* Description of the task
The lines from the first line of the entries through the line containing "Ru 6.791 0.722 19.276" are to be repeated exactly, with both of those lines included.

══ Material for this exercise ══

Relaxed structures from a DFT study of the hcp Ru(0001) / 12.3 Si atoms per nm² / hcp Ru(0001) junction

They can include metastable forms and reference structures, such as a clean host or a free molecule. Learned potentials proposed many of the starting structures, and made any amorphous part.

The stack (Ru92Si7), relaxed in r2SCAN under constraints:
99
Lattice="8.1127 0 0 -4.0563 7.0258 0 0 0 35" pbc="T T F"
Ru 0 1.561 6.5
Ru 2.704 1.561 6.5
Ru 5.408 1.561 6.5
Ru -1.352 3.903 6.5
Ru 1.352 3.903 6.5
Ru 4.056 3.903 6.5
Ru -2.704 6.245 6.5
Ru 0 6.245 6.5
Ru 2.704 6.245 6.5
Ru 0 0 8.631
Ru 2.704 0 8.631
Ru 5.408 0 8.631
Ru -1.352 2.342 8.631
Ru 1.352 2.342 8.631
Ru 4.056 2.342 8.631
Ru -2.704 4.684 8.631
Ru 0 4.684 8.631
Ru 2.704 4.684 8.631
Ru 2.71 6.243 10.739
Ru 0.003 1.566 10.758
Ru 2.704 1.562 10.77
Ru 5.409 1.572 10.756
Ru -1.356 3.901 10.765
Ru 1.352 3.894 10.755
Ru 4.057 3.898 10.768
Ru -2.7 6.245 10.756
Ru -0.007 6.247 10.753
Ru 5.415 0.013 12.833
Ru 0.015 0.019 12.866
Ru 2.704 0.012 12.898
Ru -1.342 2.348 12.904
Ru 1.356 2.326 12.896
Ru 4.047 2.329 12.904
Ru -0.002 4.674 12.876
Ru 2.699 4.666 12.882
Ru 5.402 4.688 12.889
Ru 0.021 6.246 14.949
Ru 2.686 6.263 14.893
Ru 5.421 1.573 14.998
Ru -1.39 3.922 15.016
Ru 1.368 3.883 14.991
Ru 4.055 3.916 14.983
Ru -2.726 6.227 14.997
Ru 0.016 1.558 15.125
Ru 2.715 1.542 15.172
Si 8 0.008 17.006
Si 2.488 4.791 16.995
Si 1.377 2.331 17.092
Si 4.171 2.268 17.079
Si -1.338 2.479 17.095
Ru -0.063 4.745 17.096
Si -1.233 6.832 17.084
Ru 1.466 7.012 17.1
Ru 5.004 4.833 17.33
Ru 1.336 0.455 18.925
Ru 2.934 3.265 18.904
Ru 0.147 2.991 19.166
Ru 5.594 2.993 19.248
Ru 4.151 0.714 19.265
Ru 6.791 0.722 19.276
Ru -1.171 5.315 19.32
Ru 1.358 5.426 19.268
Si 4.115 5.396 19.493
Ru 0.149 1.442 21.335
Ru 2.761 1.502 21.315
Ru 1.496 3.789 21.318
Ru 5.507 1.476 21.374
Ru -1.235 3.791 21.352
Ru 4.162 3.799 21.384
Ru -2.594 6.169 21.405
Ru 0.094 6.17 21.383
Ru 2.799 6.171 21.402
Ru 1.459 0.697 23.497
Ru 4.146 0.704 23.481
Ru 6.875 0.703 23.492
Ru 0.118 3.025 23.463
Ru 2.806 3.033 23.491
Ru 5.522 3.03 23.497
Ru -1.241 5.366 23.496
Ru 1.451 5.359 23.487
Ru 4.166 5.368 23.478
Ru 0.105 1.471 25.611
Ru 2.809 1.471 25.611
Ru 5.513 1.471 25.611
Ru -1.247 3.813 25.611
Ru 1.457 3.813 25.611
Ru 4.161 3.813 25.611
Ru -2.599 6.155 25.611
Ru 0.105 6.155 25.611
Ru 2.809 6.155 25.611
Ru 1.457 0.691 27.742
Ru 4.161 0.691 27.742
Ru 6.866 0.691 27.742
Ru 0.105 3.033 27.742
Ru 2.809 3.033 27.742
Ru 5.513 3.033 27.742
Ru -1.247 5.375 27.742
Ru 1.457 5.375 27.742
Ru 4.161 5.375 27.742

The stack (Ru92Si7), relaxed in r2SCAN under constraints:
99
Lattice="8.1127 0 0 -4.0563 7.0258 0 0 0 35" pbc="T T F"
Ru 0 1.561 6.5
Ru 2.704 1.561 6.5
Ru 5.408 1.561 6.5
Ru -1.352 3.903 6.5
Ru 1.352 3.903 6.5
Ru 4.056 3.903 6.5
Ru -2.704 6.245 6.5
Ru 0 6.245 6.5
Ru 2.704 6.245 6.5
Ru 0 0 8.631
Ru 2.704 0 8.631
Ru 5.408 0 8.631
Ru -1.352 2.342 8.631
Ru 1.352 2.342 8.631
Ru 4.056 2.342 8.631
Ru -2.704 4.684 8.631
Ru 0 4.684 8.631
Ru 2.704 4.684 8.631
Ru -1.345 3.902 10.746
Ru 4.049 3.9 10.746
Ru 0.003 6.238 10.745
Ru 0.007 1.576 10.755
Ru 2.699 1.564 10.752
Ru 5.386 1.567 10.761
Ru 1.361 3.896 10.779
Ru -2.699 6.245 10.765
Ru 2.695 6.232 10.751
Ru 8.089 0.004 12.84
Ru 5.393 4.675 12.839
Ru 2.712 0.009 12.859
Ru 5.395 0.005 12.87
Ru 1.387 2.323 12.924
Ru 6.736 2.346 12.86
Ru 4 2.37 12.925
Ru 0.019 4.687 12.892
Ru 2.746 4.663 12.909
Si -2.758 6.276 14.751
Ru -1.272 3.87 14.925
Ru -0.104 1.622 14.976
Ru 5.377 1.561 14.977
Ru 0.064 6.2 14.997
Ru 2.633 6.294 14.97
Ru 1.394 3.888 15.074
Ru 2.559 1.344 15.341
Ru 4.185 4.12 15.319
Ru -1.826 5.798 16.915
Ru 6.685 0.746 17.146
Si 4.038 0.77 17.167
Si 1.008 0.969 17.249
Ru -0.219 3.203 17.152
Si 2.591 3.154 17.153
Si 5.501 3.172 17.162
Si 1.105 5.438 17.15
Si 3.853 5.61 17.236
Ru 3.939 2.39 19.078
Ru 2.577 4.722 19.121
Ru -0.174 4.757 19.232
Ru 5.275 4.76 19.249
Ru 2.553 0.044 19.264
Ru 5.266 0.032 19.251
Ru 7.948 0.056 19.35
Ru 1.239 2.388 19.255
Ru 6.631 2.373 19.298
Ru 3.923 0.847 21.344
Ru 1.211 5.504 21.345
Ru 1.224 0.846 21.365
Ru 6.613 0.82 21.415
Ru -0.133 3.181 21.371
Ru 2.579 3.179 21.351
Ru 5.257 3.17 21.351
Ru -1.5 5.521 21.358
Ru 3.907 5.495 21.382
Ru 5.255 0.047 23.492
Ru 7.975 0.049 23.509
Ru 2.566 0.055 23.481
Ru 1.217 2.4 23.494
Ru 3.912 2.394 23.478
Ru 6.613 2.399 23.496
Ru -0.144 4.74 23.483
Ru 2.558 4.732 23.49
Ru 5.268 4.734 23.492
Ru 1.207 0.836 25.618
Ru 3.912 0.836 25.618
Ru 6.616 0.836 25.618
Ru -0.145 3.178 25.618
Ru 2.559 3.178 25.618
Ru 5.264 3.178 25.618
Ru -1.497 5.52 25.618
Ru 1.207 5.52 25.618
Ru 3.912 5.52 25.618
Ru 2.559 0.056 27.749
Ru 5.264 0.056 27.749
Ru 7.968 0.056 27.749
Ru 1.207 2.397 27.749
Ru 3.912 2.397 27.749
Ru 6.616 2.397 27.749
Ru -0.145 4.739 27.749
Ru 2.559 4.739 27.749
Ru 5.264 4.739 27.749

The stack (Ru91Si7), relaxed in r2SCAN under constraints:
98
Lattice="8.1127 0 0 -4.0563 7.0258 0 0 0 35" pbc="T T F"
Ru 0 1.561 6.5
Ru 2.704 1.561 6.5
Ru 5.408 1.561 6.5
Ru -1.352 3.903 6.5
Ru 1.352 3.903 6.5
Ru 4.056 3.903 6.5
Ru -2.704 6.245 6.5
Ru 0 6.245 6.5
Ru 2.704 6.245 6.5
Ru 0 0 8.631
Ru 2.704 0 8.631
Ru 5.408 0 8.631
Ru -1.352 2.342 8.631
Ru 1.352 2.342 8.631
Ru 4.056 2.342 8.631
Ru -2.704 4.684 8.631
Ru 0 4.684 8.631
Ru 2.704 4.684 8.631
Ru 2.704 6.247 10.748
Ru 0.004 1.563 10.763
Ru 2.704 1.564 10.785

═══

* Written response
Relaxed structures from a DFT study of the hcp Ru(0001) / 12.3 Si atoms per nm² / hcp Ru(0001) junction

They can include metastable forms and reference structures, such as a clean host or a free molecule. Learned potentials proposed many of the starting structures, and made any amorphous part.

The stack (Ru92Si7), relaxed in r2SCAN under constraints:
99
Lattice="8.1127 0 0 -4.0563 7.0258 0 0 0 35" pbc="T T F"
Ru 0 1.561 6.5
Ru 2.704 1.561 6.5
Ru 5.408 1.561 6.5
Ru -1.352 3.903 6.5
Ru 1.352 3.903 6.5
Ru 4.056 3.903 6.5
Ru -2.704 6.245 6.5
Ru 0 6.245 6.5
Ru 2.704 6.245 6.5
Ru 0 0 8.631
Ru 2.704 0 8.631
Ru 5.408 0 8.631
Ru -1.352 2.342 8.631
Ru 1.352 2.342 8.631
Ru 4.056 2.342 8.631
Ru -2.704 4.684 8.631
Ru 0 4.684 8.631
Ru 2.704 4.684 8.631
Ru 2.71 6.243 10.739
Ru 0.003 1.566 10.758
Ru 2.704 1.562 10.77
Ru 5.409 1.572 10.756
Ru -1.356 3.901 10.765
Ru 1.352 3.894 10.755
Ru 4.057 3.898 10.768
Ru -2.7 6.245 10.756
Ru -0.007 6.247 10.753
Ru 5.415 0.013 12.833
Ru 0.015 0.019 12.866
Ru 2.704 0.012 12.898
Ru -1.342 2.348 12.904
Ru 1.356 2.326 12.896
Ru 4.047 2.329 12.904
Ru -0.002 4.674 12.876
Ru 2.699 4.666 12.882
Ru 5.402 4.688 12.889
Ru 0.021 6.246 14.949
Ru 2.686 6.263 14.893
Ru 5.421 1.573 14.998
Ru -1.39 3.922 15.016
Ru 1.368 3.883 14.991
Ru 4.055 3.916 14.983
Ru -2.726 6.227 14.997
Ru 0.016 1.558 15.125
Ru 2.715 1.542 15.172
Si 8 0.008 17.006
Si 2.488 4.791 16.995
Si 1.377 2.331 17.092
Si 4.171 2.268 17.079
Si -1.338 2.479 17.095
Ru -0.063 4.745 17.096
Si -1.233 6.832 17.084
Ru 1.466 7.012 17.1
Ru 5.004 4.833 17.33
Ru 1.336 0.455 18.925
Ru 2.934 3.265 18.904
Ru 0.147 2.991 19.166
Ru 5.594 2.993 19.248
Ru 4.151 0.714 19.265
Ru 6.791 0.722 19.276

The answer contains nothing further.